Work order
If a line contains "K 1e+20 cm^-3 |", it is the last one to write out; begin with the first line of the records and copy each exactly.

((

Calculated properties

| compound | symmetry | theory | result |
|---|---|---|---|
| YCrO3 | C2/c | r²SCAN+U | electron density-of-states effective mass 0.85 m₀; effective density of states for electrons at T = 300 K 2e+19 cm^-3; gap to the next-higher conduction band in the same spin channel 0.27 eV; energy separation to the opposite-spin conduction band minimum 0.06 eV; mh* 4.5 m₀; hole density-of-states effective mass 3.7 m₀ |
| CrGeS3 | R-3 | r²SCAN+rVV10 | electron density-of-states effective mass 8.1 m₀; effective density of states for electrons at T = 300 K 5.8e+20 cm^-3; gap to the next-higher conduction band in the same spin channel 0.08 eV; mh* 7.5 m₀; hole density-of-states effective mass 19 m₀; effective density of states at the valence band edge at 300 K 2.1e+21 cm^-3 |
| La2BiInO7 | Imma | DFT-r2SCAN | electron density-of-states effective mass 0.45 m₀; effective density of states for electrons at T = 300 K 7.5e+18 cm^-3; E_CB2 − E_CB1 1.61 eV; mh* 1.4 m₀; hole density-of-states effective mass 1.6 m₀; effective density of states at the valence band edge at 300 K 5e+19 cm^-3 |
| RbSrHgBi | No. 216 | r²SCAN+rVV10 | electron density-of-states effective mass 1.5 m₀; effective density of states for electrons at T = 300 K 4.6e+19 cm^-3; E_CB2 − E_CB1 0.96 eV; mh* 0.42 m₀; hole density-of-states effective mass 2.5 m₀; effective density of states at the valence band edge at 300 K 1e+20 cm^-3 |
| CuHgMnSnSe4 | No. 82 | r²SCAN+rVV10 | electron density-of-states effective mass 2.2 m₀; effective density of states for electrons at T = 300 K 8.4e+19 cm^-3; gap to the next-higher conduction band in the same spin channel 0.77 eV; mh* 0.57 m₀; hole density-of-states effective mass 2.0 m₀; effective density of states at the valence band edge at 300 K 6.9e+19 cm^-3 |
| Rb2HfBr2Cl4 | No. 139 | r²SCAN+rVV10 | electron density-of-states effective mass 5.4 m₀; effective density of states for electrons at T = 300 K 3.1e+20 cm^-3; E_CB2 − E_CB1 0.00 eV; mh* 1.6 m₀; hole density-of-states effective mass 4.1 m₀; effective density of states at the valence band edge at 300 K 2.1e+20 cm^-3 |
| ZnReF6 | R-3 | DFT-r2SCAN | electron density-of-states effective mass 9.1 m₀; effective density of states for electrons at T = 300 K 6.8e+20 cm^-3; gap to the next-higher conduction band in the same spin channel 0.03 eV; mh* 32 m₀; hole density-of-states effective mass 20 m₀; effective density of states at the valence band edge at 300 K 2.2e+21 cm^-3 |
| Cs3NbH8 | Cm | DFT-r2SCAN | electron density-of-states effective mass 1.5 m₀; effective density of states for electrons at T = 300 K 4.4e+19 cm^-3; E_CB2 − E_CB1 1.97 eV; mh* 7.1 m₀; hole density-of-states effective mass 10 m₀; effective density of states at the valence band edge at 300 K 7.9e+20 cm^-3 |
| Tl2InGaSe4 | No. 82 | r²SCAN+rVV10 | electron density-of-states effective mass 2.2 m₀; effective density of states for electrons at T = 300 K 8.2e+19 cm^-3; E_CB2 − E_CB1 0.37 eV; mh* 0.77 m₀; hole density-of-states effective mass 1.2 m₀; effective density of states at the valence band edge at 300 K 3.5e+19 cm^-3 |
| Tb3CrSe6 | Pnnm | DFT-r2SCAN | electron density-of-states effective mass 0.26 m₀; effective density of states for electrons at T = 300 K 3.4e+18 cm^-3; gap to the next-higher conduction band in the same spin channel 0.26 eV; energy separation to the opposite-spin conduction band minimum 0.25 eV; mh* 0.51 m₀; hole density-of-states effective mass 0.44 m₀ |
| Co(N2H5)2(SO4)2 | P-1 | r²SCAN+U+rVV10 | electron density-of-states effective mass 30 m₀; effective density of states for electrons at T = 300 K 4.1e+21 cm^-3; gap to the next-higher conduction band in the same spin channel 0.91 eV; mh* 5.0 m₀; hole density-of-states effective mass 4.8 m₀; effective density of states at the valence band edge at 300 K 2.6e+20 cm^-3 |
| rhodochrosite (MnCO3) | R-3c | r²SCAN+U | electron density-of-states effective mass 1.8 m₀; effective density of states for electrons at T = 300 K 5.8e+19 cm^-3; gap to the next-higher conduction band in the same spin channel 0.22 eV; mh* 3.8 m₀; hole density-of-states effective mass 8.3 m₀; effective density of states at the valence band edge at 300 K 6e+20 cm^-3 |
| Ba2AmTaO6 | No. 12 | DFT-r2SCAN | electron density-of-states effective mass 4.2 m₀; effective density of states for electrons at T = 300 K 2.2e+20 cm^-3; gap to the next-higher conduction band in the same spin channel 1.53 eV; energy separation to the opposite-spin conduction band minimum 1.45 eV; mh* 3.7 m₀; hole density-of-states effective mass 4.5 m₀ |
| FrCuNpTe3 | No. 63 | r²SCAN+rVV10 | electron density-of-states effective mass 4.6 m₀; effective density of states for electrons at T = 300 K 2.5e+20 cm^-3; gap to the next-higher conduction band in the same spin channel 0.02 eV; mh* 1.8 m₀; hole density-of-states effective mass 2.9 m₀; effective density of states at the valence band edge at 300 K 1.3e+20 cm^-3 |
| C7H12AgN5S3 | P-1 | r²SCAN+rVV10 | electron density-of-states effective mass 3.8 m₀; effective density of states for electrons at T = 300 K 1.8e+20 cm^-3; E_CB2 − E_CB1 0.12 eV; mh* 5.0 m₀; hole density-of-states effective mass 5.3 m₀; effective density of states at the valence band edge at 300 K 3.1e+20 cm^-3 |
| AcSI | No. 166 | r²SCAN+rVV10 | electron density-of-states effective mass 3.6 m₀; effective density of states for electrons at T = 300 K 1.7e+20 cm^-3; E_CB2 − E_CB1 0.95 eV; mh* 1.4 m₀; hole density-of-states effective mass 1.4 m₀; effective density of states at the valence band edge at 300 K 4.3e+19 cm^-3 |
| C9H14O5 | No. 4 | r²SCAN+rVV10 | electron density-of-states effective mass 16 m₀; effective density of states for electrons at T = 300 K 1.6e+21 cm^-3; E_CB2 − E_CB1 0.00 eV; mh* 3.7 m₀; hole density-of-states effective mass 12 m₀; effective density of states at the valence band edge at 300 K 1e+21 cm^-3 |
| La2InRhO6 | No. 14 | DFT-r2SCAN | electron density-of-states effective mass 2.9 m₀; effective density of states for electrons at T = 300 K 1.3e+20 cm^-3; E_CB2 − E_CB1 0.00 eV; mh* 2.5 m₀; hole density-of-states effective mass 3.9 m₀; effective density of states at the valence band edge at 300 K 1.9e+20 cm^-3 |
| Na2PmHoSe4 | P2/m | r²SCAN+rVV10 | electron density-of-states effective mass 0.92 m₀; effective density of states for electrons at T = 300 K 2.2e+19 cm^-3; E_CB2 − E_CB1 0.03 eV; mh* 0.84 m₀; hole density-of-states effective mass 1.5 m₀; effective density of states at the valence band edge at 300 K 4.8e+19 cm^-3 |
| CaGeP2 | No. 15 | DFT-r2SCAN | electron density-of-states effective mass 1.1 m₀; effective density of states for electrons at T = 300 K 2.8e+19 cm^-3; E_CB2 − E_CB1 0.00 eV; mh* 1.7 m₀; hole density-of-states effective mass 3.2 m₀; effective density of states at the valence band edge at 300 K 1.4e+20 cm^-3 |
| C24H20BNa | No. 121 | r²SCAN+rVV10 | electron density-of-states effective mass 3.9 m₀; effective density of states for electrons at T = 300 K 1.9e+20 cm^-3; E_CB2 − E_CB1 0.05 eV; mh* 4.3 m₀; hole density-of-states effective mass 10 m₀; effective density of states at the valence band edge at 300 K 8.5e+20 cm^-3 |
| RaPb2(CO3)2F2 | No. 166 | r²SCAN+rVV10 | electron density-of-states effective mass 4.1 m₀; effective density of states for electrons at T = 300 K 2.1e+20 cm^-3; E_CB2 − E_CB1 0.63 eV; mh* 1.3 m₀; hole density-of-states effective mass 12 m₀; effective density of states at the valence band edge at 300 K 9.9e+20 cm^-3 |
| Lu(CH3ON)2(HCO2)3 | No. 5 | DFT-r2SCAN | electron density-of-states effective mass 14 m₀; effective density of states for electrons at T = 300 K 1.3e+21 cm^-3; E_CB2 − E_CB1 0.11 eV; mh* 4.0 m₀; hole density-of-states effective mass 4.3 m₀; effective density of states at the valence band edge at 300 K 2.3e+20 cm^-3 |
| Sr3Ce2ZrP6 | No. 12 | r²SCAN+rVV10 | electron density-of-states effective mass 2.1 m₀; effective density of states for electrons at T = 300 K 7.6e+19 cm^-3; E_CB2 − E_CB1 0.02 eV; mh* 0.90 m₀; hole density-of-states effective mass 1.5 m₀; effective density of states at the valence band edge at 300 K 4.7e+19 cm^-3 |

))

Response for this exercise
Calculated properties

| compound | symmetry | theory | result |
|---|---|---|---|
| YCrO3 | C2/c | r²SCAN+U | electron density-of-states effective mass 0.85 m₀; effective density of states for electrons at T = 300 K 2e+19 cm^-3; gap to the next-higher conduction band in the same spin channel 0.27 eV; energy separation to the opposite-spin conduction band minimum 0.06 eV; mh* 4.5 m₀; hole density-of-states effective mass 3.7 m₀ |
| CrGeS3 | R-3 | r²SCAN+rVV10 | electron density-of-states effective mass 8.1 m₀; effective density of states for electrons at T = 300 K 5.8e+20 cm^-3; gap to the next-higher conduction band in the same spin channel 0.08 eV; mh* 7.5 m₀; hole density-of-states effective mass 19 m₀; effective density of states at the valence band edge at 300 K 2.1e+21 cm^-3 |
| La2BiInO7 | Imma | DFT-r2SCAN | electron density-of-states effective mass 0.45 m₀; effective density of states for electrons at T = 300 K 7.5e+18 cm^-3; E_CB2 − E_CB1 1.61 eV; mh* 1.4 m₀; hole density-of-states effective mass 1.6 m₀; effective density of states at the valence band edge at 300 K 5e+19 cm^-3 |
| RbSrHgBi | No. 216 | r²SCAN+rVV10 | electron density-of-states effective mass 1.5 m₀; effective density of states for electrons at T = 300 K 4.6e+19 cm^-3; E_CB2 − E_CB1 0.96 eV; mh* 0.42 m₀; hole density-of-states effective mass 2.5 m₀; effective density of states at the valence band edge at 300 K 1e+20 cm^-3 |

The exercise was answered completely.